• Work to be completed
For this exercise, transcribe all of the records exactly as given.

Stored entries
________________________
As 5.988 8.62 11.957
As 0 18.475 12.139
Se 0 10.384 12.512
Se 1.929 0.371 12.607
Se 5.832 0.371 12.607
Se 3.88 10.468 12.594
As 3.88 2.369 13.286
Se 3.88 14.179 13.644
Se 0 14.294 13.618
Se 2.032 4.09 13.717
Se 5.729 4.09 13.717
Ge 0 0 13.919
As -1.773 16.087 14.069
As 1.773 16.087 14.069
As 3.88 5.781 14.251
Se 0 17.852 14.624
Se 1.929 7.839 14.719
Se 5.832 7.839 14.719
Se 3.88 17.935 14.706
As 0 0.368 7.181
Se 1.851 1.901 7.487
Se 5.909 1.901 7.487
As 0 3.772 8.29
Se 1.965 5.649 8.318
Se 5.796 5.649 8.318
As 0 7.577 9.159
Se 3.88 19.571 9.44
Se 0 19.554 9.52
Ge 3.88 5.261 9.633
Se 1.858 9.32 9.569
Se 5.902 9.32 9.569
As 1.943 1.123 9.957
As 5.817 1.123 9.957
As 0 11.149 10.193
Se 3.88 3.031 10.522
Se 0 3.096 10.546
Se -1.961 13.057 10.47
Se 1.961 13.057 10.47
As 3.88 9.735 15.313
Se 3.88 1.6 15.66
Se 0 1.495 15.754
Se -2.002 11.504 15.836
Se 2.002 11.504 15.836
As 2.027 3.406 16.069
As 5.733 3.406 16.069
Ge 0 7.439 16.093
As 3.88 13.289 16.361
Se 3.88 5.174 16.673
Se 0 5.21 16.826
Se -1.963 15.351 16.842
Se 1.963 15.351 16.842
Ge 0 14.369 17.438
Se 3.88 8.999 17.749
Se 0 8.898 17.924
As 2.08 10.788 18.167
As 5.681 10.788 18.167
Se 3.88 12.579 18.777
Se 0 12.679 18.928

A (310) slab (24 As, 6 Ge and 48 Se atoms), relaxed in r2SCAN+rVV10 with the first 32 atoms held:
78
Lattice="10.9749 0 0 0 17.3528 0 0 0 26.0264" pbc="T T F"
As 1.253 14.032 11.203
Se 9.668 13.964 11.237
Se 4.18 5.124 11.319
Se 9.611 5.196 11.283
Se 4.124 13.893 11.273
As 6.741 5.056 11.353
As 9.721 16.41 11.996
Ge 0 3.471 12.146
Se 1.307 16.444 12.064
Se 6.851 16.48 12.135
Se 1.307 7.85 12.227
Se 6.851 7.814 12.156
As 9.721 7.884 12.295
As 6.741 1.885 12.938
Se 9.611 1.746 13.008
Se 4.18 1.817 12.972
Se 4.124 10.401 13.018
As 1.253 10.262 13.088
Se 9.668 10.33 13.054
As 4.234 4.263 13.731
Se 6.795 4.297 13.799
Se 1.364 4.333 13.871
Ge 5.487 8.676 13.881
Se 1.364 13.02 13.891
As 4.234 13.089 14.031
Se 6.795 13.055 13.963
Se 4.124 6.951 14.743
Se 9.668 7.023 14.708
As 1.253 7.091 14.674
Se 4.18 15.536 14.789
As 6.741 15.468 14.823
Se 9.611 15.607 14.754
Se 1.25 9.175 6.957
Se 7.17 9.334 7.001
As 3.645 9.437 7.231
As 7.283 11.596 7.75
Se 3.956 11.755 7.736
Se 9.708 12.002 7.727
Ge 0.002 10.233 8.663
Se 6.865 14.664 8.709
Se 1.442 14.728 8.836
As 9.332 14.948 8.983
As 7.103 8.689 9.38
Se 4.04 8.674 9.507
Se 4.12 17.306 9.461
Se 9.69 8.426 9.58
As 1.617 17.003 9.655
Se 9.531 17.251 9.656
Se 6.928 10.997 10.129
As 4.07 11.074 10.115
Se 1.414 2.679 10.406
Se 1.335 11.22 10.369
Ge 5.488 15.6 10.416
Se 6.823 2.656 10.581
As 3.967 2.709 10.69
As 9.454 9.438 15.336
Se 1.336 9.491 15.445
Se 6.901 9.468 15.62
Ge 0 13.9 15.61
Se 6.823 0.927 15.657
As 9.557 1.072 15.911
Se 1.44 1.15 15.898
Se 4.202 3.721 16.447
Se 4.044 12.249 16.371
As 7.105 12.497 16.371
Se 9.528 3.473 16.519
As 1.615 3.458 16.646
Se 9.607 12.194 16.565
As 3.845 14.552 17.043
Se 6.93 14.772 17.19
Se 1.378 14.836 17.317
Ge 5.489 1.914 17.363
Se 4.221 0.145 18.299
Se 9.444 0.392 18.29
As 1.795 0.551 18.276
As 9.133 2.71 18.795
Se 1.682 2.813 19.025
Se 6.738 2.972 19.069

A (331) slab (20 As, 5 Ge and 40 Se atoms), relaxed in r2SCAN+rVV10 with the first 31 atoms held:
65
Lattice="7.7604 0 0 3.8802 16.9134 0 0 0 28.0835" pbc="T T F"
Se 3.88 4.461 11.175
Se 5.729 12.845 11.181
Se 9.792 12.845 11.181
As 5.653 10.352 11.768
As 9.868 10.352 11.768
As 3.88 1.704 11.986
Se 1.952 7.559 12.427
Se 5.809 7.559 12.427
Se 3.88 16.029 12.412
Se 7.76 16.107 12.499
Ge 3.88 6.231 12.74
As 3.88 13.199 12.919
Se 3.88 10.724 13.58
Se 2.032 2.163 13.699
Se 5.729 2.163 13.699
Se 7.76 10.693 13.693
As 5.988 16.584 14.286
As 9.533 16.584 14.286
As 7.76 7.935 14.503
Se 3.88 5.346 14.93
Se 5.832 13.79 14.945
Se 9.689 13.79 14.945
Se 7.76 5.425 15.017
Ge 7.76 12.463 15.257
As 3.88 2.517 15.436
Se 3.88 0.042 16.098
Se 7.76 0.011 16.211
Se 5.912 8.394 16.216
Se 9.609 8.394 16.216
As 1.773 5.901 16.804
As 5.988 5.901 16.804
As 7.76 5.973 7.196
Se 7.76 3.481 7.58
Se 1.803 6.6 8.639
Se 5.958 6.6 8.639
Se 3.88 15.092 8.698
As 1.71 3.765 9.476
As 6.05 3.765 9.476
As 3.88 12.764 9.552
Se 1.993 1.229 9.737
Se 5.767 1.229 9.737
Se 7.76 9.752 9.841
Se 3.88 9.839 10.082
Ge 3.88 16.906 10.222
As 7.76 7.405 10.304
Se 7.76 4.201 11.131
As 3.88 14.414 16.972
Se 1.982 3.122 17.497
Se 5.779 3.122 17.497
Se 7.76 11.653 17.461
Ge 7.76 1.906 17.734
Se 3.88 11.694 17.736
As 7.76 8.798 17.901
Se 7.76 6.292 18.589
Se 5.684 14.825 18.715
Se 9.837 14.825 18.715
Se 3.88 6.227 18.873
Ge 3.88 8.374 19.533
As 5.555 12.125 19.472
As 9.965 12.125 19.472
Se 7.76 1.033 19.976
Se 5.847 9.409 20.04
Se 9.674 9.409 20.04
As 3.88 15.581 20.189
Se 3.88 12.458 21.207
________________________
• Answer section
As 5.988 8.62 11.957
As 0 18.475 12.139
Se 0 10.384 12.512
Se 1.929 0.371 12.607
Se 5.832 0.371 12.607
Se 3.88 10.468 12.594
As 3.88 2.369 13.286
Se 3.88 14.179 13.644
Se 0 14.294 13.618
Se 2.032 4.09 13.717
Se 5.729 4.09 13.717
Ge 0 0 13.919
As -1.773 16.087 14.069
As 1.773 16.087 14.069
As 3.88 5.781 14.251
Se 0 17.852 14.624
Se 1.929 7.839 14.719
Se 5.832 7.839 14.719
Se 3.88 17.935 14.706
As 0 0.368 7.181
Se 1.851 1.901 7.487
Se 5.909 1.901 7.487
As 0 3.772 8.29
Se 1.965 5.649 8.318
Se 5.796 5.649 8.318
As 0 7.577 9.159
Se 3.88 19.571 9.44
Se 0 19.554 9.52
Ge 3.88 5.261 9.633
Se 1.858 9.32 9.569
Se 5.902 9.32 9.569
As 1.943 1.123 9.957
As 5.817 1.123 9.957
As 0 11.149 10.193
Se 3.88 3.031 10.522
Se 0 3.096 10.546
Se -1.961 13.057 10.47
Se 1.961 13.057 10.47
As 3.88 9.735 15.313
Se 3.88 1.6 15.66
Se 0 1.495 15.754
Se -2.002 11.504 15.836
Se 2.002 11.504 15.836
As 2.027 3.406 16.069
As 5.733 3.406 16.069
Ge 0 7.439 16.093
As 3.88 13.289 16.361
Se 3.88 5.174 16.673
Se 0 5.21 16.826
Se -1.963 15.351 16.842
Se 1.963 15.351 16.842
Ge 0 14.369 17.438
Se 3.88 8.999 17.749
Se 0 8.898 17.924
As 2.08 10.788 18.167
As 5.681 10.788 18.167
Se 3.88 12.579 18.777
Se 0 12.679 18.928

A (310) slab (24 As, 6 Ge and 48 Se atoms), relaxed in r2SCAN+rVV10 with the first 32 atoms held:
78
Lattice="10.9749 0 0 0 17.3528 0 0 0 26.0264" pbc="T T F"
As 1.253 14.032 11.203
Se 9.668 13.964 11.237
Se 4.18 5.124 11.319
Se 9.611 5.196 11.283
Se 4.124 13.893 11.273
As 6.741 5.056 11.353
As 9.721 16.41 11.996
Ge 0 3.471 12.146
Se 1.307 16.444 12.064
Se 6.851 16.48 12.135
Se 1.307 7.85 12.227
Se 6.851 7.814 12.156
As 9.721 7.884 12.295
As 6.741 1.885 12.938
Se 9.611 1.746 13.008
Se 4.18 1.817 12.972
Se 4.124 10.401 13.018
As 1.253 10.262 13.088
Se 9.668 10.33 13.054
As 4.234 4.263 13.731
Se 6.795 4.297 13.799
Se 1.364 4.333 13.871
Ge 5.487 8.676 13.881
Se 1.364 13.02 13.891
As 4.234 13.089 14.031
Se 6.795 13.055 13.963
Se 4.124 6.951 14.743
Se 9.668 7.023 14.708
As 1.253 7.091 14.674
Se 4.18 15.536 14.789
As 6.741 15.468 14.823
Se 9.611 15.607 14.754
Se 1.25 9.175 6.957
Se 7.17 9.334 7.001
As 3.645 9.437 7.231
As 7.283 11.596 7.75
Se 3.956 11.755 7.736
Se 9.708 12.002 7.727
Ge 0.002 10.233 8.663
Se 6.865 14.664 8.709
Se 1.442 14.728 8.836
As 9.332 14.948 8.983
As 7.103 8.689 9.38
Se 4.04 8.674 9.507
Se 4.12 17.306 9.461
Se 9.69 8.426 9.58
As 1.617 17.003 9.655
Se 9.531 17.251 9.656
Se 6.928 10.997 10.129
As 4.07 11.074 10.115
Se 1.414 2.679 10.406
Se 1.335 11.22 10.369
Ge 5.488 15.6 10.416
Se 6.823 2.656 10.581
As 3.967 2.709 10.69
As 9.454 9.438 15.336
Se 1.336 9.491 15.445
Se 6.901 9.468 15.62
Ge 0 13.9 15.61
Se 6.823 0.927 15.657
As 9.557 1.072 15.911
Se 1.44 1.15 15.898
Se 4.202 3.721 16.447
Se 4.044 12.249 16.371
As 7.105 12.497 16.371
Se 9.528 3.473 16.519
As 1.615 3.458 16.646
Se 9.607 12.194 16.565
As 3.845 14.552 17.043
Se 6.93 14.772 17.19
Se 1.378 14.836 17.317
Ge 5.489 1.914 17.363
Se 4.221 0.145 18.299
Se 9.444 0.392 18.29
As 1.795 0.551 18.276
As 9.133 2.71 18.795
Se 1.682 2.813 19.025
Se 6.738 2.972 19.069

A (331) slab (20 As, 5 Ge and 40 Se atoms), relaxed in r2SCAN+rVV10 with the first 31 atoms held:
65
Lattice="7.7604 0 0 3.8802 16.9134 0 0 0 28.0835" pbc="T T F"
Se 3.88 4.461 11.175
Se 5.729 12.845 11.181
Se 9.792 12.845 11.181
As 5.653 10.352 11.768
As 9.868 10.352 11.768
As 3.88 1.704 11.986
Se 1.952 7.559 12.427
Se 5.809 7.559 12.427
Se 3.88 16.029 12.412
Se 7.76 16.107 12.499
Ge 3.88 6.231 12.74
As 3.88 13.199 12.919
Se 3.88 10.724 13.58
Se 2.032 2.163 13.699
Se 5.729 2.163 13.699
Se 7.76 10.693 13.693
As 5.988 16.584 14.286
As 9.533 16.584 14.286
As 7.76 7.935 14.503
Se 3.88 5.346 14.93
Se 5.832 13.79 14.945
Se 9.689 13.79 14.945
Se 7.76 5.425 15.017
Ge 7.76 12.463 15.257
As 3.88 2.517 15.436
Se 3.88 0.042 16.098
Se 7.76 0.011 16.211
Se 5.912 8.394 16.216
Se 9.609 8.394 16.216
As 1.773 5.901 16.804
As 5.988 5.901 16.804
As 7.76 5.973 7.196
Se 7.76 3.481 7.58
Se 1.803 6.6 8.639
Se 5.958 6.6 8.639
Se 3.88 15.092 8.698
As 1.71 3.765 9.476
As 6.05 3.765 9.476
As 3.88 12.764 9.552
Se 1.993 1.229 9.737
Se 5.767 1.229 9.737
Se 7.76 9.752 9.841
Se 3.88 9.839 10.082
Ge 3.88 16.906 10.222
As 7.76 7.405 10.304
Se 7.76 4.201 11.131
As 3.88 14.414 16.972
Se 1.982 3.122 17.497
Se 5.779 3.122 17.497
Se 7.76 11.653 17.461
Ge 7.76 1.906 17.734
Se 3.88 11.694 17.736
As 7.76 8.798 17.901
Se 7.76 6.292 18.589
Se 5.684 14.825 18.715
Se 9.837 14.825 18.715
Se 3.88 6.227 18.873
Ge 3.88 8.374 19.533
As 5.555 12.125 19.472
As 9.965 12.125 19.472
Se 7.76 1.033 19.976
Se 5.847 9.409 20.04
Se 9.674 9.409 20.04
As 3.88 15.581 20.189
Se 3.88 12.458 21.207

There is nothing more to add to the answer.